Wherever the string "tension" occurs in a line of these records, report that line.

(AVAILABLE RECORDS)
╔══

We ran r²SCAN+SOC on tetragonal Zr2Pd2Ag2InAl (P-4m2, #115) and found that its density of states within about 0.2 eV of the Fermi level is 0.393 states/eV per atom.

We ran LDA on orthorhombic Zr2Zn3Ga (Pmm2, #25) and found that its density of states within about 0.2 eV of the Fermi level is 0.534 states/eV per atom.

We ran r²SCAN+SOC on rhombohedral La2Ge2Se (R-3m, #166) (under 4 GPa pressure) and found that its density of states within about 0.2 eV of the Fermi level is 0.330 states/eV per atom.

When MgAu2Al (P4/mmm) is calculated with BEEF-vdW, the density of states within about 0.2 eV of the Fermi level is 0.270 states/eV per atom and the mean Fermi velocity is 11.98 10⁵ m/s.

When Sc2Te (I4/mmm) (+3% biaxial strain in the (001) plane) is calculated with r²SCAN+SOC, the density of states within about 0.2 eV of the Fermi level is 1.035 states/eV per atom, the energy relative to the unstrained cell is 14.77 meV/atom and the mean in-plane stress, positive in tension is 3.286 GPa.

When tetragonal Ca4MgAg (P4/mmm, #123) is calculated with r²SCAN+SOC, the density of states within about 0.2 eV of the Fermi level is 0.898 states/eV per atom.

When cubic TaGe (Fm-3m, #225) is calculated with LDA, the density of states within about 0.2 eV of the Fermi level is 0.604 states/eV per atom and the mean Fermi velocity is 6.036 10⁵ m/s.

When tetragonal Au2AgSb2Sn (P-4m2, #115) is calculated with PBEsol, the density of states within about 0.2 eV of the Fermi level is 0.298 states/eV per atom, the Drude plasma energy (mean over directions) is 5.146 eV, the Drude plasma energy (in the basal plane) is 4.852 eV, the Drude plasma energy (along c) is 5.688 eV, the resistivity times mean free path, ρλ (mean over directions) is 15.63 10⁻¹⁶ Ω m² and the resistivity times mean free path, ρλ (in the basal plane) is 16.41 10⁻¹⁶ Ω m².

When hexagonal TiZn2 (P-62m, #189) (cell parameters taken from ScZn2) is calculated with LDA (remark: doubtful: the average over energy may be far from the value at the Fermi level itself, and can even change the other way), the density of states within about 0.2 eV of the Fermi level is 0.847 states/eV per atom.

When Ag8Al (I4/mmm) (-1.5% biaxial strain in the (110) plane) is calculated with r²SCAN, the density of states within about 0.2 eV of the Fermi level is 0.260 states/eV per atom, the energy relative to the unstrained cell is 2.288 meV/atom and the mean in-plane stress, positive in tension is -1.484 GPa.

We ran LDA on trigonal Hf6CNO (P312, #149) (under uniaxial strain of -1.5% in the [1-100] direction) and found that its density of states within about 0.2 eV of the Fermi level is 0.674 states/eV per atom.

We ran r²SCAN on rhombohedral Ta3Cr2 (R-3m, #166) and found that its density of states within about 0.2 eV of the Fermi level is 0.790 states/eV per atom.

We ran PBEsol on tetragonal Y2AsO2 (I4/mmm, #139) and found that its density of states within about 0.2 eV of the Fermi level is 0.155 states/eV per atom, its shear modulus (Hill average) is 32.19 GPa, its Young's modulus (Hill average) is 85.44 GPa, its elastic constant C11 is 157.3 GPa, its elastic constant C12 is 73.41 GPa and its elastic constant C13 is 36.65 GPa.

We ran PBEsol on tetragonal YTiO (P4/nmm, #129) and found that its density of states within about 0.2 eV of the Fermi level is 0.918 states/eV per atom.

When Sc4GaPS2 (P2/m) is calculated with r²SCAN+SOC, the density of states within about 0.2 eV of the Fermi level is 0.252 states/eV per atom.

When orthorhombic Ca2CuO3 (Immm, #71) is calculated with r²SCAN+rVV10, the density of states within about 0.2 eV of the Fermi level is 0.114 states/eV per atom.

We ran r²SCAN on tetragonal Nb4CuGa (I422, #97) and found that its density of states within about 0.2 eV of the Fermi level is 0.739 states/eV per atom.

We ran optB88-vdW on CaLu2Ru (P4/mmm) (on the lattice of CaY2Ru) and found that its density of states within about 0.2 eV of the Fermi level is 0.688 states/eV per atom.

When tetragonal Ti2ZrVGe2 (P-4m2, #115) (-0.5% biaxial strain parallel to (001)) is calculated with SG4, the density of states within about 0.2 eV of the Fermi level is 0.852 states/eV per atom, the energy relative to the unstrained cell is 0.721 meV/atom and the mean in-plane stress, positive in tension is -1.312 GPa.

We ran HSE06 on orthorhombic La2Co4Bi3As (Amm2, #38) (remark: doubtful: the cell isn't fully relaxed) and found that its density of states within about 0.2 eV of the Fermi level is 0.311 states/eV per atom, its spin polarisation near the Fermi level is 10.20 % and its largest spin moment on one atom is 1.829 μB.

When rhombohedral Ta2CoAl3 (R-3m, #166) (under uniaxial strain of +1% in the [11-20] direction) is calculated with HSE06, the density of states within about 0.2 eV of the Fermi level is 0.545 states/eV per atom, the energy relative to the unstrained cell is 0.985 meV/atom and the uniaxial stress, positive in tension is 2.299 GPa.

We ran LDA on rhombohedral Fe5Al2 (R-3m, #166) and found that its density of states within about 0.2 eV of the Fermi level is 0.833 states/eV per atom, its spin polarisation near the Fermi level is -18.31 % and its largest spin moment on one atom is 2.225 μB.

When rhombohedral Mg2Cu3S4Te (R3m, #160) is calculated with LDA, the density of states within about 0.2 eV of the Fermi level is 0.600 states/eV per atom.

We ran WC+SOC on In2S (P-3m1) and found that its density of states within about 0.2 eV of the Fermi level is 0.302 states/eV per atom and its mean Fermi velocity is 8.294 10⁵ m/s.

╚══

(RESPONSE)
When Sc2Te (I4/mmm) (+3% biaxial strain in the (001) plane) is calculated with r²SCAN+SOC, the density of states within about 0.2 eV of the Fermi level is 1.035 states/eV per atom, the energy relative to the unstrained cell is 14.77 meV/atom and the mean in-plane stress, positive in tension is 3.286 GPa.
When Ag8Al (I4/mmm) (-1.5% biaxial strain in the (110) plane) is calculated with r²SCAN, the density of states within about 0.2 eV of the Fermi level is 0.260 states/eV per atom, the energy relative to the unstrained cell is 2.288 meV/atom and the mean in-plane stress, positive in tension is -1.484 GPa.
When tetragonal Ti2ZrVGe2 (P-4m2, #115) (-0.5% biaxial strain parallel to (001)) is calculated with SG4, the density of states within about 0.2 eV of the Fermi level is 0.852 states/eV per atom, the energy relative to the unstrained cell is 0.721 meV/atom and the mean in-plane stress, positive in tension is -1.312 GPa.
When rhombohedral Ta2CoAl3 (R-3m, #166) (under uniaxial strain of +1% in the [11-20] direction) is calculated with HSE06, the density of states within about 0.2 eV of the Fermi level is 0.545 states/eV per atom, the energy relative to the unstrained cell is 0.985 meV/atom and the uniaxial stress, positive in tension is 2.299 GPa.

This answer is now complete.